Your task:
Hunt for the word "structures" across the entries below, copying each line that holds it.

○ ○ ○

Relaxed structures from a DFT study of the aqueous equilibrium [Hf(C2H3O2)(OH)3(H2O)3] ⇌ [Hf(C2H3O2)(OH)4(H2O)]⁻ + H2O + H⁺; ligand, in any protonation state: acetate

They can include metastable forms and fragments. Learned potentials proposed many of the starting structures.

A dissolved species with 12 outer waters (2 C, 36 H, 1 Hf and 20 O atoms, singlet), relaxed in B3LYP-D4 in a continuum of water:
59
pbc="F F F"
Hf 0.711 0.82 -0.082
O -1.381 1.512 0.491
C -2.354 2.097 -0.1
C -3.727 1.928 0.496
O -2.196 2.803 -1.131
H -3.938 0.858 0.643
H -3.747 2.404 1.489
H -4.496 2.382 -0.141
O 1.132 2.311 1.289
O 0.103 -0.831 0.977
O 2.091 0.342 -1.593
O 0.35 2.55 -1.491
O -0.65 -0.211 -1.577
O 2.634 0.193 0.981
H 0.464 3.005 1.372
H -0.844 -1.068 1.005
H 3.016 0.44 -1.325
H 0.655 2.423 -2.419
H -0.631 2.77 -1.5
H -0.54 -1.199 -1.617
H -0.776 0.099 -2.518
H 2.676 0.412 1.939
H 2.954 -0.747 0.872
O 0.939 -3.326 0.783
H 0.667 -2.365 0.848
H 0.55 -3.71 1.592
O -1.998 0.607 3.116
H -1.745 0.962 2.236
H -1.17 0.205 3.457
O -1.014 0.568 -4.105
H -0.176 1.064 -4.22
H -1.729 1.244 -4.04
O -2.481 -1.867 1.776
H -2.489 -1.042 2.31
H -1.924 -2.481 2.3
O -0.194 -2.882 -1.796
H 0.097 -3.207 -0.918
H 0.649 -2.692 -2.274
O 0.422 -0.792 3.637
H 1.134 -0.159 3.853
H 0.401 -0.793 2.641
O 2.281 1.331 3.475
H 1.821 1.875 2.775
H 2.984 1.887 3.84
O 2.133 -1.999 -2.953
H 2.111 -1.125 -2.476
H 2.038 -1.777 -3.891
O -0.544 -3.399 3.261
H -0.772 -3.943 4.029
H -0.116 -2.594 3.625
O 3.468 -2.331 0.646
H 2.628 -2.842 0.759
H 4.048 -2.625 1.365
O -3.127 2.299 -3.67
H -2.905 2.543 -2.743
H -3.135 3.138 -4.155
O 1.508 1.676 -3.823
H 2.251 2.139 -4.235
H 1.883 1.121 -3.083

A dissolved species (2 C, 9 H, 1 Hf and 7 O atoms, charge -1, singlet), relaxed in B3LYP-D4 in a continuum of water:
19
pbc="F F F"
Hf -0.041 -1.224 -0.915
O -0.303 0.088 0.859
C -0.019 1.286 1.211
C -0.338 1.663 2.639
O 0.496 2.127 0.434
H -0.071 2.706 2.85
H 0.208 0.994 3.322
H -1.413 1.51 2.825
O 0.365 -1.975 -2.761
O -1.963 -0.605 -1.349
O -0.673 -2.961 -0.06
O 0.651 0.834 -1.836
O 1.903 -1.319 -0.226
H -0.036 -3.573 0.333
H 2.225 -0.831 0.542
H 0.78 -1.469 -3.472
H -2.428 0.094 -0.871
H 0.021 1.197 -2.478
H 0.634 1.46 -1.046

A dissolved species (2 C, 7 H, 1 Hf and 6 O atoms, charge -1, singlet), relaxed in B3LYP-D4 in a continuum of water:
16
pbc="F F F"
Hf 0.107 -0.458 1.3
O 0.947 0.745 -0.541
C 0.059 0.287 -1.329
C -0.011 0.734 -2.759
O -0.793 -0.536 -0.863
H 0.968 1.085 -3.111
H -0.388 -0.075 -3.4
H -0.723 1.574 -2.818
O 1.362 -1.928 0.632
O -1.15 1.146 1.501
O 1.392 0.193 2.731
O -1.13 -1.799 2.19
H 1.193 0.99 3.241
H 1.786 -2.086 -0.22
H -1.668 1.623 0.841
H -1.95 -1.497 2.604

A dissolved species (2 C, 9 H, 1 Hf and 7 O atoms, charge -1, singlet), relaxed in B3LYP-D4 in a continuum of water:
19
pbc="F F F"
Hf -0.007 -1.158 -0.977
O -0.257 0.051 0.889
C 0.015 1.227 1.313
C -0.328 1.525 2.754
O 0.55 2.111 0.597
H -0.16 2.581 2.998
H 0.299 0.894 3.405
H -1.377 1.254 2.951
O 0.384 -1.857 -2.854
O -1.86 -0.406 -1.457
O -0.756 -2.849 -0.118
O 0.813 0.929 -1.714
O 1.924 -1.397 -0.335
H -0.166 -3.506 0.275
H 2.471 -0.813 0.205
H -0.275 -1.835 -3.561
H -2.276 0.384 -1.09
H 0.249 1.346 -2.384
H 0.758 1.517 -0.896

A dissolved species (2 C, 7 H, 1 Hf and 6 O atoms, charge -1, singlet), relaxed in B3LYP-D4 in a continuum of water:
16
pbc="F F F"
Hf 0.098 -0.409 1.318
O 0.814 0.832 -0.531
C 0.046 0.22 -1.341
C -0.016 0.612 -2.788
O -0.694 -0.708 -0.885
H 0.929 1.068 -3.112
H -0.267 -0.253 -3.416
H -0.819 1.36 -2.903
O 1.597 -1.677 0.749
O -1.336 1.048 1.415
O 1.218 0.371 2.829
O -1.031 -1.869 2.153
H 0.875 1.113 3.345
H 2.128 -1.725 -0.055
H -1.605 1.715 0.771
H -1.936 -1.7 2.45

A dissolved species (2 C, 9 H, 1 Hf and 7 O atoms, charge -1, singlet), relaxed in B3LYP-D4 in a continuum of water:
19
pbc="F F F"
Hf 0.432 -0.049 1.445
O -0.638 -0.495 -0.466
C -0.73 -0.013 -1.648
C -1.678 -0.713 -2.592
O -0.071 0.985 -2.037
H -2.68 -0.765 -2.138
H -1.734 -0.202 -3.561
H -1.335 -1.749 -2.742
O 1.869 -1.321 0.713
O 1.442 1.54 0.022
O 1.584 0.696 2.958
O -0.977 1.426 1.668
O -0.554 -1.524 2.448
H 2.135 -1.453 -0.206
H 0.943 1.436 -0.848
H 2.369 1.334 -0.176
H 2.436 0.307 3.195
H -1.478 1.887 0.984
H -1.337 -1.329 2.981

A dissolved species (2 C, 7 H, 1 Hf and 6 O atoms, charge -1, singlet), relaxed in B3LYP-D4 in a continuum of water:
16
pbc="F F F"
Hf 1.119 -0.671 0.432
O -0.552 -0.204 -1.146
C -1.132 0.641 -0.391
C -2.335 1.403 -0.866
O -0.646 0.849 0.766
H -3.008 1.626 -0.028
H -2.863 0.852 -1.655
H -1.984 2.361 -1.285
O 2.064 -0.383 2.204
O 2.056 0.925 -0.44
O 2.176 -2.089 -0.57
O -0.224 -2.055 1.112
H 1.85 -0.93 2.972
H 1.735 1.606 -1.045
H 2.931 -1.831 -1.118
H -1.186 -2.1 1.058

A dissolved species (2 C, 9 H, 1 Hf and 7 O atoms, charge -1, singlet), relaxed in B3LYP-D4 in a continuum of water:
19
pbc="F F F"
Hf 0.522 -0.081 1.303
O -0.636 -0.486 -0.546
C -0.663 -0.088 -1.764
C -1.648 -0.779 -2.677
O 0.081 0.822 -2.206
H -2.658 -0.713 -2.245
H -1.642 -0.34 -3.683
H -1.39 -1.848 -2.739
O 1.852 -1.375 0.362
O 1.469 1.546 -0.105
O 1.835 0.703 2.648
O -0.955 1.32 1.677
O -0.308 -1.551 2.431
H 2.733 -1.47 0.75
H 1.265 2.459 0.153
H 1.007 1.395 -0.988
H 1.903 0.348 3.545
H -1.698 1.502 1.086
H -1.068 -1.365 3.001

A dissolved species (2 C, 7 H, 1 Hf and 6 O atoms, charge -1, singlet), relaxed in B3LYP-D4 in a continuum of water:
16
pbc="F F F"
Hf 0.983 0.456 0.841
O -1.272 0.091 0.282
C -0.978 -0.493 -0.809
C -2.052 -0.961 -1.747
O 0.252 -0.64 -1.102
H -2.272 -0.137 -2.447
H -1.711 -1.825 -2.332
H -2.973 -1.2 -1.199
O 2.989 0.255 0.597
O 0.707 1.519 2.549
O 0.835 -1.397 1.696
O 0.785 2.13 -0.315
H 0.361 2.28 -1.168
H 3.497 0.948 0.152
H 0.672 1.069 3.405
H 0.178 -2.096 1.598

A dissolved species with 12 outer waters (2 C, 33 H, 1 Hf and 19 O atoms, charge -1, singlet), relaxed in B3LYP-D4 in a continuum of water:
55
pbc="F F F"
Hf -0.075 -0.432 0.19
O -0.236 0.878 1.951
C 0.033 2.078 2.298
C -0.43 2.51 3.666
O 0.652 2.877 1.548
H -0.143 3.545 3.884
H -0.001 1.835 4.423
H -1.525 2.407 3.722
O 0.218 -1.192 -1.664
O -1.916 0.435 -0.286
O -0.888 -2.09 1.015
O 1.01 1.443 -0.643
O 1.831 -0.844 1.011
H -0.443 -2.966 0.994
H 2.298 -0.114 1.44
H 0.594 -0.719 -2.437
H -2.487 0.699 0.464
H 0.638 1.866 -1.463
H 0.965 2.121 0.09
O 1.459 -3.555 -1.678
H 1.294 -4.026 -2.508
H 0.937 -2.703 -1.733
O 3.422 0.553 -1.934
H 2.707 0.915 -1.371
H 3.56 -0.358 -1.581
O 2.308 -3.05 2.475
H 2.15 -2.209 1.959
H 3.25 -3.241 2.359
O 0.605 -4.48 0.818
H 0.918 -4.253 -0.087
H 1.281 -4.086 1.417
O -3.562 -2.072 1.419
H -3.832 -1.956 0.483
H -2.572 -2.14 1.343
O -2.55 1.907 -2.401
H -2.337 1.345 -1.598
H -2.95 1.296 -3.038
O 3.598 -1.952 -0.732
H 2.983 -1.571 -0.051
H 3.031 -2.602 -1.197
O -3.657 0.64 1.983
H -3.697 -0.342 1.863
H -4.555 0.948 1.787
O 0.012 2.436 -2.946
H 0.15 3.368 -3.172
H -0.971 2.312 -2.836
O 1.12 5.502 2.193
H 1.495 5.882 1.385
H 0.95 4.555 1.969
O 1.411 0.186 -3.845
H 2.22 0.295 -3.294
H 0.912 1.015 -3.683
O -3.697 -1.363 -1.337
H -3.029 -0.7 -1.018
H -4.459 -0.833 -1.614

A dissolved species with 12 outer waters (2 C, 33 H, 1 Hf and 19 O atoms, charge -1, singlet), relaxed in B3LYP-D4 in a continuum of water:
55
pbc="F F F"
Hf -0.482 -0.074 -0.69
O -1.249 1.124 1.025
C -1.155 2.339 1.426
C -1.597 2.621 2.839
O -0.709 3.258 0.696
H -1.609 3.697 3.051
H -0.899 2.12 3.528
H -2.593 2.188 3.011
O 0.264 -0.709 -2.487
O -2.464 -0.159 -1.284
O -0.636 -1.842 0.334
O -0.333 2.026 -1.631
O 1.384 0.359 0.136
H 0.041 -2.083 1
H 1.48 0.442 1.107
H 1.106 -0.326 -2.829
H -3.17 -0.13 -0.619
H -1.091 2.137 -2.261
H -0.468 2.665 -0.878
O -2.533 1.737 -3.23
H -2.689 1.062 -2.519
H -2.097 1.199 -3.929
O 1.545 0.176 2.975
H 2.403 0.378 3.376
H 1.563 -0.799 2.811
O -2.995 -2.763 1.169
H -2.837 -3.234 2.001
H -2.089 -2.466 0.863
O 0.872 -3.295 -1.757
H 0.3 -3.202 -0.971
H 0.7 -2.431 -2.205
O -1.157 -0.172 -4.754
H -0.643 -0.409 -3.936
H -0.488 0.124 -5.389
O 2.636 0.381 -3.448
H 2.449 0.995 -4.173
H 2.884 0.957 -2.68
O 1.479 -2.423 2.128
H 2.112 -2.405 1.373
H 1.617 -3.276 2.6
O 3.142 1.83 -1.191
H 4.016 1.634 -0.821
H 2.496 1.301 -0.635
O -3.809 -0.116 1.489
H -3.592 -1.076 1.442
H -2.934 0.321 1.464
O -0.555 5.881 1.5
H -0.62 4.937 1.217
H -0.475 6.379 0.674
O 2.894 -1.932 -0.215
H 2.33 -2.477 -0.805
H 2.404 -1.073 -0.157
O 1.778 -4.793 3.535
H 1.365 -5.545 3.081
H 2.706 -5.058 3.644

A dissolved species with 12 outer waters (2 C, 31 H, 1 Hf and 18 O atoms, charge -1, singlet), relaxed in B3LYP-D4 in a continuum of water:
52
pbc="F F F"
Hf 0.533 -0.067 -0.121
O 1.012 1.132 -2.063
C 0.056 0.613 -2.729
C -0.216 1.015 -4.143
O -0.672 -0.239 -2.128
H 0.692 1.398 -4.625
H -0.638 0.174 -4.709
H -0.966 1.823 -4.12
O 2.001 -1.298 -0.813
O -0.576 1.626 0.277
O 1.691 0.396 1.546
O -0.672 -1.515 0.55
H 1.411 1.187 2.03
H 2.887 -1.013 -1.122
H -0.889 2.264 -0.396
H -1.634 -1.39 0.705
O 4.564 -0.255 -1.459
H 4.267 0.499 -2.018
H 4.576 0.099 -0.539
O -4.075 1.966 -0.777
H -3.779 1.888 0.156
H -3.91 1.062 -1.138
O 4.379 0.558 1.188
H 3.396 0.525 1.332
H 4.629 1.476 1.368
O -3.369 -1.207 1.246
H -3.242 -0.281 1.56
H -3.175 -1.789 2.018
O -2.816 1.451 1.681
H -1.917 1.528 1.237
H -2.767 1.967 2.499
O 0.062 -3.155 2.522
H 0.69 -2.596 3.035
H -0.199 -2.562 1.764
O -1.829 3.291 -1.657
H -1.918 4.225 -1.419
H -2.691 2.878 -1.393
O -2.59 -2.903 3.322
H -1.623 -3.019 3.15
H -2.641 -2.484 4.194
O 3.486 1.777 -3.065
H 2.56 1.639 -2.757
H 3.709 2.68 -2.791
O -3.424 -0.625 -1.564
H -2.485 -0.517 -1.822
H -3.393 -0.979 -0.652
O 1.961 -1.418 3.573
H 1.738 -0.93 4.379
H 1.876 -0.751 2.84
O 2.235 -3.683 0.55
H 2.153 -2.825 0.062
H 1.543 -3.635 1.236

A dissolved species with 12 outer waters (2 C, 31 H, 1 Hf and 18 O atoms, charge -1, singlet), relaxed in B3LYP-D4 in a continuum of water:
52
pbc="F F F"
Hf 0.531 -1.419 0.199
O 1.446 -0.239 -1.549
C 0.848 -0.934 -2.44
C 1.033 -0.64 -3.893
O 0.117 -1.891 -2.035
H 1.968 -1.128 -4.218
H 0.202 -1.045 -4.484
H 1.142 0.441 -4.055
O 1.986 -2.882 0.016
O -0.913 0.09 0.056
O 1.551 -0.524 1.712
O -0.866 -2.635 1.025
H 1.156 0.221 2.221
H 2.493 -3.081 0.819
H -1.754 -0.128 0.503
H -1.77 -2.279 1.117
O -3.352 -1.059 1.071
H -3.713 -0.717 1.902
H -3.82 -0.555 0.354
O 2.511 -2.675 3.204
H 1.71 -3.245 3.199
H 2.212 -1.86 2.737
O 3.82 0.826 1.039
H 4.131 1.243 1.856
H 3.032 0.286 1.31
O -4.419 0.416 -0.976
H -3.616 0.51 -1.541
H -4.519 1.319 -0.593
O 0.132 -4.191 3.003
H -0.437 -4.11 3.783
H -0.304 -3.632 2.306
O 2.368 2.289 -0.839
H 2.952 1.909 -0.141
H 2.056 1.486 -1.308
O -4.417 3.047 -0.038
H -3.544 3.306 -0.422
H -4.298 3.115 0.922
O 3.683 -2.76 -2.094
H 3.063 -2.797 -1.318
H 3.736 -1.818 -2.311
O 0.515 1.738 2.997
H 1.241 2.251 3.383
H 0.314 2.184 2.138
O -1.988 3.575 -1.226
H -1.775 4.452 -1.579
H -1.242 3.337 -0.613
O -0.085 2.588 0.439
H -0.42 1.654 0.298
H 0.8 2.584 -0.001
O -1.985 0.917 -2.296
H -1.996 1.885 -2.15
H -1.52 0.575 -1.488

○ ○ ○

Exercise result:
Relaxed structures from a DFT study of the aqueous equilibrium [Hf(C2H3O2)(OH)3(H2O)3] ⇌ [Hf(C2H3O2)(OH)4(H2O)]⁻ + H2O + H⁺; ligand, in any protonation state: acetate
They can include metastable forms and fragments. Learned potentials proposed many of the starting structures.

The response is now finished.